Directions for this task
Leave no line out; reproduce the listing exactly.

Data
———
Computed values

ωB97M(2)//PBE0-D3(BJ) gives the gas-phase reaction AuMe(OH2) → AuMe + H2O (remark: this method missed its lab check) a bond dissociation enthalpy at 298 K of 72.2 kJ mol⁻¹.
ωB97M(2)//PBE0-D3(BJ) predicts that the gas-phase reaction Ga(tBu)3 → Ga(tBu)2 + tBu (remark: not checked against measurements) has a bond dissociation enthalpy at 298 K of 258.7 kJ mol⁻¹.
———
Answer box
Computed values

ωB97M(2)//PBE0-D3(BJ) gives the gas-phase reaction AuMe(OH2) → AuMe + H2O (remark: this method missed its lab check) a bond dissociation enthalpy at 298 K of 72.2 kJ mol⁻¹.
ωB97M(2)//PBE0-D3(BJ) predicts that the gas-phase reaction Ga(tBu)3 → Ga(tBu)2 + tBu (remark: not checked against measurements) has a bond dissociation enthalpy at 298 K of 258.7 kJ mol⁻¹.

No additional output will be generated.